[ACTIVITY] Copy every record exactly. Nothing may be skipped.

Top of INPUT FOR THIS TASK

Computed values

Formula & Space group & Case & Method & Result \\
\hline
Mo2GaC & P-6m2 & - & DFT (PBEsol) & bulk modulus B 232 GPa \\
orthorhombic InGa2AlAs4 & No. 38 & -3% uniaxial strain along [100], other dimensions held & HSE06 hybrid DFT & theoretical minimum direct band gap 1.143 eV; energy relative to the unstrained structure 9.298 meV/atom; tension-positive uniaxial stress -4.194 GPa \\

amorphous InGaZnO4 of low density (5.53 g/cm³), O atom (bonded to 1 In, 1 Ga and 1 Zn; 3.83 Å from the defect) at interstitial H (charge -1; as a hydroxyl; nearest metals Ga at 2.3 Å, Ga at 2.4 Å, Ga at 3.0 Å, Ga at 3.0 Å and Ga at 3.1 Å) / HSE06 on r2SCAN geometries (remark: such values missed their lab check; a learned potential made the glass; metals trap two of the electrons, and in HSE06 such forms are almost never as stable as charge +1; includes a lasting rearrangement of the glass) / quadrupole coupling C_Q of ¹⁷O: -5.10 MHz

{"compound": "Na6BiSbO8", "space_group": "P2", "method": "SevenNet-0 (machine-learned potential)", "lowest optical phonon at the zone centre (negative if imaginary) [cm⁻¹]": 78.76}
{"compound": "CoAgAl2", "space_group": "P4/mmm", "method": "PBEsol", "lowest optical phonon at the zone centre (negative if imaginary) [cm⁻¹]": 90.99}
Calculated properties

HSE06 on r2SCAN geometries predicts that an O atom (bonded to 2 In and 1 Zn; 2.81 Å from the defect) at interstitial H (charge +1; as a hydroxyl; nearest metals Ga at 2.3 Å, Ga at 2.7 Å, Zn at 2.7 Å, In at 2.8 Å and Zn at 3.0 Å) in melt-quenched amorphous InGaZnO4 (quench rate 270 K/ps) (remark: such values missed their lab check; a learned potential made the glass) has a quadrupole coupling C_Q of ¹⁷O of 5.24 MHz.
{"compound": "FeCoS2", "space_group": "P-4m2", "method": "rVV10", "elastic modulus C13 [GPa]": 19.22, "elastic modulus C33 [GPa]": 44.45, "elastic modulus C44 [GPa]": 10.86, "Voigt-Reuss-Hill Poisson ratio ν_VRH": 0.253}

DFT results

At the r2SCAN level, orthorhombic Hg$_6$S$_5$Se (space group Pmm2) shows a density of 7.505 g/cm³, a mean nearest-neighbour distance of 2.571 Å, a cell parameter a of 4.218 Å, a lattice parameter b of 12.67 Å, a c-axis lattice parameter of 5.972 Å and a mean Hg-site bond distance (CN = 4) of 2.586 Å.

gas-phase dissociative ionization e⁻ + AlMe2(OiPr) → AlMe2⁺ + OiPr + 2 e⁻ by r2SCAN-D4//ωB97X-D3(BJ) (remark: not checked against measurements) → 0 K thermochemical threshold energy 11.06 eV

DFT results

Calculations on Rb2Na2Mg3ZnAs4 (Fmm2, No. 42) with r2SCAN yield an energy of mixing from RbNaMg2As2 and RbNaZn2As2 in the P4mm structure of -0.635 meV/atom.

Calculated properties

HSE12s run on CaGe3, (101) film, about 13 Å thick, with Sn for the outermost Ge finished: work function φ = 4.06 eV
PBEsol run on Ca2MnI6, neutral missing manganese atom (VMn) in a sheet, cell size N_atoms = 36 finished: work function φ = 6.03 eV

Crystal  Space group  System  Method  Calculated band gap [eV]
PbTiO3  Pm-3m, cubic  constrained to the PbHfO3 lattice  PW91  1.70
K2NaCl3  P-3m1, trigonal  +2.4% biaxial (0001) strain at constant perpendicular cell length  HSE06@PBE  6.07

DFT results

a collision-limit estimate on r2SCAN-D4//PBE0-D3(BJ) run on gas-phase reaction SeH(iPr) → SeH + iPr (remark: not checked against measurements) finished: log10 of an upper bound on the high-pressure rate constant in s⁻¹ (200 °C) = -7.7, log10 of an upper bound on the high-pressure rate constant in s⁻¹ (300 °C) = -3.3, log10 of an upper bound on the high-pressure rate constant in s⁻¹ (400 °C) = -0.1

Bottom of INPUT FOR THIS TASK

[RESULT]
Computed values

Formula & Space group & Case & Method & Result \\
\hline
Mo2GaC & P-6m2 & - & DFT (PBEsol) & bulk modulus B 232 GPa \\
orthorhombic InGa2AlAs4 & No. 38 & -3% uniaxial strain along [100], other dimensions held & HSE06 hybrid DFT & theoretical minimum direct band gap 1.143 eV; energy relative to the unstrained structure 9.298 meV/atom; tension-positive uniaxial stress -4.194 GPa \\

amorphous InGaZnO4 of low density (5.53 g/cm³), O atom (bonded to 1 In, 1 Ga and 1 Zn; 3.83 Å from the defect) at interstitial H (charge -1; as a hydroxyl; nearest metals Ga at 2.3 Å, Ga at 2.4 Å, Ga at 3.0 Å, Ga at 3.0 Å and Ga at 3.1 Å) / HSE06 on r2SCAN geometries (remark: such values missed their lab check; a learned potential made the glass; metals trap two of the electrons, and in HSE06 such forms are almost never as stable as charge +1; includes a lasting rearrangement of the glass) / quadrupole coupling C_Q of ¹⁷O: -5.10 MHz

{"compound": "Na6BiSbO8", "space_group": "P2", "method": "SevenNet-0 (machine-learned potential)", "lowest optical phonon at the zone centre (negative if imaginary) [cm⁻¹]": 78.76}
{"compound": "CoAgAl2", "space_group": "P4/mmm", "method": "PBEsol", "lowest optical phonon at the zone centre (negative if imaginary) [cm⁻¹]": 90.99}
Calculated properties

HSE06 on r2SCAN geometries predicts that an O atom (bonded to 2 In and 1 Zn; 2.81 Å from the defect) at interstitial H (charge +1; as a hydroxyl; nearest metals Ga at 2.3 Å, Ga at 2.7 Å, Zn at 2.7 Å, In at 2.8 Å and Zn at 3.0 Å) in melt-quenched amorphous InGaZnO4 (quench rate 270 K/ps) (remark: such values missed their lab check; a learned potential made the glass) has a quadrupole coupling C_Q of ¹⁷O of 5.24 MHz.
{"compound": "FeCoS2", "space_group": "P-4m2", "method": "rVV10", "elastic modulus C13 [GPa]": 19.22, "elastic modulus C33 [GPa]": 44.45, "elastic modulus C44 [GPa]": 10.86, "Voigt-Reuss-Hill Poisson ratio ν_VRH": 0.253}

DFT results

At the r2SCAN level, orthorhombic Hg$_6$S$_5$Se (space group Pmm2) shows a density of 7.505 g/cm³, a mean nearest-neighbour distance of 2.571 Å, a cell parameter a of 4.218 Å, a lattice parameter b of 12.67 Å, a c-axis lattice parameter of 5.972 Å and a mean Hg-site bond distance (CN = 4) of 2.586 Å.

gas-phase dissociative ionization e⁻ + AlMe2(OiPr) → AlMe2⁺ + OiPr + 2 e⁻ by r2SCAN-D4//ωB97X-D3(BJ) (remark: not checked against measurements) → 0 K thermochemical threshold energy 11.06 eV

DFT results

Calculations on Rb2Na2Mg3ZnAs4 (Fmm2, No. 42) with r2SCAN yield an energy of mixing from RbNaMg2As2 and RbNaZn2As2 in the P4mm structure of -0.635 meV/atom.

Calculated properties

HSE12s run on CaGe3, (101) film, about 13 Å thick, with Sn for the outermost Ge finished: work function φ = 4.06 eV
PBEsol run on Ca2MnI6, neutral missing manganese atom (VMn) in a sheet, cell size N_atoms = 36 finished: work function φ = 6.03 eV

Crystal  Space group  System  Method  Calculated band gap [eV]
PbTiO3  Pm-3m, cubic  constrained to the PbHfO3 lattice  PW91  1.70
K2NaCl3  P-3m1, trigonal  +2.4% biaxial (0001) strain at constant perpendicular cell length  HSE06@PBE  6.07

DFT results

a collision-limit estimate on r2SCAN-D4//PBE0-D3(BJ) run on gas-phase reaction SeH(iPr) → SeH + iPr (remark: not checked against measurements) finished: log10 of an upper bound on the high-pressure rate constant in s⁻¹ (200 °C) = -7.7, log10 of an upper bound on the high-pressure rate constant in s⁻¹ (300 °C) = -3.3, log10 of an upper bound on the high-pressure rate constant in s⁻¹ (400 °C) = -0.1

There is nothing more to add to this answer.